Exercise aim:
Of the material below, the lines to be retyped are those from the line containing "energy 1.3 eV" through the line containing "E_HOMO 2.289 eV", inclusive; reproduce them exactly.

Task material:
^^^^^^^^^^^^^^^^
Computed values

r2SCAN with spin–orbit coupling run on C8H16Mn3N6O16 (P-1, #2) finished: magnetic anisotropy constant = 0.030 MJ/m³, magnetic anisotropy energy = 0.029 meV per magnetic atom, spin magnetisation = 0.12 T
r2SCAN meta-GGA run on MgZrPt (Pnma) finished: states at the Fermi level = 0.64 per eV per atom
r2SCAN meta-GGA run on PrScGe (I4/mmm, #139) finished: mean Bader basin volume (Pr) = 25.1 Å³, mean Bader basin volume (Sc) = 16.2 Å³, mean Bader basin volume (Ge) = 34.6 Å³
r2SCAN meta-GGA run on Hf3N2 (R3m) finished: states at the Fermi level = 0.48 per eV per atom
r2SCAN meta-GGA run on LaAuZnAl2 (I-4m2, #119) finished: theoretical band gap with spin-orbit coupling = 0.00 eV
r2SCAN+rVV10 run on niobium tetrafluoride (I4/mmm, #139) finished: volume = 13 Å³/atom
r2SCAN meta-GGA run on Ca2Rh5InGa2 (P4/mbm, #127) finished: states at the Fermi level = 0.39 per eV per atom
r2SCAN meta-GGA run on HfPo (P63/mmc) finished: electrons per atom (filled shells, Hf 5d) = 3.3, band centre from the Fermi level (filled shells, Hf 5d) = -2.63 eV, electrons per atom (filled shells, Po 6p) = 4.2, band centre from the Fermi level (filled shells, Po 6p) = -4.66 eV
r2SCAN meta-GGA run on Hf2CoAl8 (P4/mmm) finished: states at the Fermi level per eV per atom of its element (Hf 5d) = 0.50, states at the Fermi level per eV per atom of its element (Co 3d) = 0.40, states at the Fermi level per eV per atom of its element (Al 3p) = 0.16
r2SCAN+rVV10 run on Ca2Y3Te6 (C2/m) finished: volume = 33 Å³/atom
r2SCAN+U run on LiCr2AsO6 (R3, #146) finished: formation energy = -2.1 eV/atom
r2SCAN meta-GGA run on SrGaGe (P3m1, #156) finished: mean Bader basin volume (Sr) = 20.3 Å³, mean Bader basin volume (Ga) = 24.7 Å³, mean Bader basin volume (Ge) = 29.8 Å³
HSE06 hybrid DFT run on BaMgCrF7 (P2_1/c, #14) finished: theoretical band gap = 5.9 eV
HSE06 hybrid DFT run on MgGaTe3 (P2_1/m, #11) finished: theoretical band gap = 0.0 eV
HSE06 hybrid DFT run on KGaAsH (P3m1, #156) finished: theoretical least direct gap = 1.89 eV, theoretical band gap with spin-orbit coupling = 1.79 eV
r2SCAN meta-GGA run on ScHf7 (Immm, #71) finished: states at the Fermi level = 0.44 per eV per atom
r2SCAN+rVV10 run on RbFeNbTe3 (P2_1/m, #11) finished: plasma frequency = 0.47 eV, rms Fermi velocity = 2.19 ×10⁵ m/s, resistivity times mean free path = 549 ×10⁻¹⁶ Ω m², lowest plasma frequency = 0.18 eV, highest plasma frequency = 0.75 eV, resistivity times mean free path along best axis = 234 ×10⁻¹⁶ Ω m²
r2SCAN meta-GGA run on BaLaCu2Ge2 (P-3m1) finished: nearest neighbours (Cu–Ge) = 2.47 Å, nearest neighbours (La–Ge) = 3.23 Å, nearest neighbours (Ba–Cu) = 3.50 Å
r2SCAN meta-GGA run on CaAg2In5 (Immm, #71) finished: electrons per atom (filled shells, Ag 4d) = 9.8, band centre from the Fermi level (filled shells, Ag 4d) = -5.55 eV, electrons per atom (filled shells, In 5s) = 1.2, band centre from the Fermi level (filled shells, In 5s) = -5.51 eV, electrons per atom (filled shells, In 5p) = 2.2, band centre from the Fermi level (filled shells, In 5p) = -3.31 eV
r2SCAN+U run on CaLaFeO4 (I4mm) finished: bulk modulus = 157 GPa
r2SCAN+rVV10 run on InBr3 (C2/m) finished: elastic constant (C44) = 5.7 GPa, elastic constant (C55) = 5.7 GPa, elastic constant (C66) = 12.4 GPa, elastic constant (C15) = 0.8 GPa, elastic constant (C25) = -1.5 GPa, elastic constant (C35) = -0.3 GPa
r2SCAN meta-GGA run on AgH2As3O9 (P-1, #2) finished: electrons per atom (filled shells, As 4p) = 1.2, band centre from the valence band top (filled shells, As 4p) = -6.92 eV, electrons per atom (filled shells, O 2p) = 4.8, band centre from the valence band top (filled shells, O 2p) = -4.37 eV
r2SCAN meta-GGA run on Tl5AtF8 (I-4, #82) finished: distance to the next valence band = 0.46 eV
r2SCAN shifted to the HSE06 gap with spin–orbit coupling run on RbAgPb2Br6 (R3) finished: refractive index at long wavelengths = 2.15, electronic permittivity = 4.60, refractive index at 589 nm = 2.34, birefringence at long wavelengths = 0.008, birefringence at 589 nm = 0.009, onset of direct absorption at 1 per μm = 2.42 eV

Formula, Space group, Case, Functional, Remark, Result
Mg2Cd3STe4, "R3m, no. 160", "(11-20) surface plane, film thickness 8.9 Å", rSCAN, doubtful: it includes the strain energy of another functional's geometry, surface energy γ 0.3 J/m2
AlB2, "P6/mmm, no. 191", "Ge at the Al position (GeAl), substitution level 1/8", DFT-HSE06, -, DOS near EF (about ±0.4 eV) 0.106 states/eV per atom
Nb3Au, "P4/mmm, no. 123", -, optB88-vdW, -, DOS near EF (about ±0.2 eV) 0.978 states/eV per atom; average band velocity magnitude at EF 3.630 10⁵ m/s
Ga7P3AsSb3, "Cm, no. 8", "neutral interstitial O (O_i), 42-atom cell, μi = μi(pure element)", DFT-r2SCAN, -, ΔEf -2.1 eV
Al5Se8, F-43m, "(001) surface, 10.4 Å film", HISS, -, calculated E_gap 0.0 eV
TiPdGe, P31m, "Cr substituting for Ti, 1 in 9", DFT-HSE06, "doubtful: the cells may be in different spin or electronic states, so their differences needn't come from the stated change", substitutional energy 1.3 eV
ScGa2AlO6, "C2/c, no. 15", -, DFT-PBEsol, -, mean atomic volume 11 A^3/atom
Pb3Sn3SeTe5, P2/m, "(110) surface, 7.7 Å film", DFT-PBEsol, -, EA 4.3 eV
Sc3AgIn2, P4/mmm, "(110) surface, 4.7 Å film", rMS-RPBEl, doubtful: it includes the strain energy of another functional's geometry, surface energy γ 1.1 J/m2
MgZn7Se2Te6, "P1, no. 1", "neutral Se-on-Te antisite (SeTe) (site 5 of 6), 32-atom simulation cell", GW (G0W0@r2SCAN), -, calculated widest DOS gap near the Fermi level EF 2.289 eV; calculated E_LUMO − E_HOMO 2.289 eV
YPt9Ga2, P4/mmm, -, DFT-HSE06, -, DOS near EF (about ±0.4 eV) 0.458 states/eV per atom
SrPd2InSi, "P4/nmm, no. 129", "(100) surface plane, film thickness 4.3 Å", DFT-PBEsol, -, surface energy γ 1.0 J/m2
TaAl2, "Pnma, no. 62", "Zr at the Ta position (ZrTa), substitution level 1/8", SevenNet-0 (machine-learned potential), -, substitutional energy -0.4 eV
Mn3Co5, "Pmm2, no. 25", -, DFT (LDA), doubtful: it includes the strain energy of another functional's geometry, formation energy 0.0 eV/atom
Co3Ge2, R-3m, -, DFT-PBEsol, -, net spin moment 0.2 μB per atom
BaAgSn6, P4/mmm, -, TM, -, DOS near EF (about ±0.4 eV) 0.435 states/eV per atom
ordered Mg0.2Cd0.8S, "I-4m2, no. 119", "(100) surface plane, film thickness 6.2 Å", DFT-HSE06, -, ionization potential 6.4 eV
K2PbSn2Se4, "C2/m, no. 12", "(010) surface plane, film thickness 4.2 Å", HISS+SOC, -, ionization potential 5.2 eV
PtNiCu3, "Imm2, no. 44", "(010) surface plane, film thickness 7.0 Å", DFT-HSE06, -, work function Φ 4.7 eV
InGa5N3As3, P3m1, "Si substituting for N (site 1 of 3), 1 in 12", DFT-HSE06, doubtful, total spin moment ms of the cell 0.500 μ_B; largest local spin magnetic moment μ_spin 0.070 μ_B
Ru2Si, "C2/m, no. 12", "(001) surface plane, film thickness 16.2 Å", DFT-HSE06, -, work function Φ 4.4 eV
Mo5WFe2S8, "P1, no. 1", -, MACE-MPA-0 (machine-learned potential), -, "modulus of rigidity (Hill average) 35.27 GPa; E_VRH 91.92 GPa; Γ-point frequency of the computational cell's topmost phonon branch 366.5 cm⁻¹; E_mix (ref. Mo3FeS4 and W3FeS4, both P-1) -3.522 meV per atom; polycrystalline Poisson's ratio ν (Hill average) 0.303; longitudinal wave velocity of the polycrystalline aggregate 4.478 km s⁻¹"
WCo3Al2, "P4/mmm, no. 123", "(110) surface plane, film thickness 3.9 Å", DFT-PBEsol, -, net spin moment 0.2 μB per atom
AgZnGa, "I4mm, no. 107", "(100) surface plane, film thickness 12.1 Å", DFT-r2SCAN, -, mean nearest-neighbour (NN) spacing 2.662 Å; film thickness (nucleus to nucleus) 10.21 Å; minimum nearest-neighbour distance 2.603 Å
Al3PAsSb, "P1, no. 1", "Ti at the Al position (TiAl) (site 6 of 6), substitution level 1/24", HSE06+SOC, -, calculated widest DOS gap near the Fermi level EF 1.200 eV; calculated E_LUMO − E_HOMO 1.200 eV; total spin moment ms of the cell 1.002 μ_B; largest local spin magnetic moment μ_spin 0.901 μ_B; largest magnitude of the atomic orbital moment μL 0.023 μ_B
Ti2Zn5Sn, Pbam, -, DFT-PBEsol, -, DOS near EF (about ±0.4 eV) 0.424 states/eV per atom
A15 Mo3Ir, -, "Cd at the Ir position (CdIr), substitution level 1/8", BEEF-vdW, -, DOS near EF (about ±0.4 eV) 1.090 states/eV per atom
Zr2Ti2CrN5, I4/mmm, -, DFT-PBEsol, -, formation energy -1.6 eV/atom
SrCa3MgIn3, "R3m, no. 160", -, r2SCAN+SOC, doubtful: it includes the strain energy of another functional's geometry, "E_mix (ref. Sr4MgIn3 and Ca4MgIn3, both R-3m) 5.346 meV per atom"
La4MnOS6, "P6_3mc, no. 186", "neutral S-site vacancy (VS) (3-fold site), 24-atom simulation cell", PBEsol+DMFT, not the ground state, largest screened d-shell local moment in the paramagnetic phase 4.766 μ_B; largest instantaneous d-shell magnetic moment 4.792 μ_B
MgTi4N5, "Immm, no. 71", "(001) surface plane, film thickness 7.5 Å", DFT-r2SCAN, -, DOS near EF (about ±0.2 eV) 0.590 states/eV per atom
BaPbTi2O6, "Pmm2, no. 25", -, DFT-HSE06, -, directional harmonic mean hole mass ⟨1/mh*⟩⁻¹ 0.613 m₀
^^^^^^^^^^^^^^^^
The answer:
TiPdGe, P31m, "Cr substituting for Ti, 1 in 9", DFT-HSE06, "doubtful: the cells may be in different spin or electronic states, so their differences needn't come from the stated change", substitutional energy 1.3 eV
ScGa2AlO6, "C2/c, no. 15", -, DFT-PBEsol, -, mean atomic volume 11 A^3/atom
Pb3Sn3SeTe5, P2/m, "(110) surface, 7.7 Å film", DFT-PBEsol, -, EA 4.3 eV
Sc3AgIn2, P4/mmm, "(110) surface, 4.7 Å film", rMS-RPBEl, doubtful: it includes the strain energy of another functional's geometry, surface energy γ 1.1 J/m2
MgZn7Se2Te6, "P1, no. 1", "neutral Se-on-Te antisite (SeTe) (site 5 of 6), 32-atom simulation cell", GW (G0W0@r2SCAN), -, calculated widest DOS gap near the Fermi level EF 2.289 eV; calculated E_LUMO − E_HOMO 2.289 eV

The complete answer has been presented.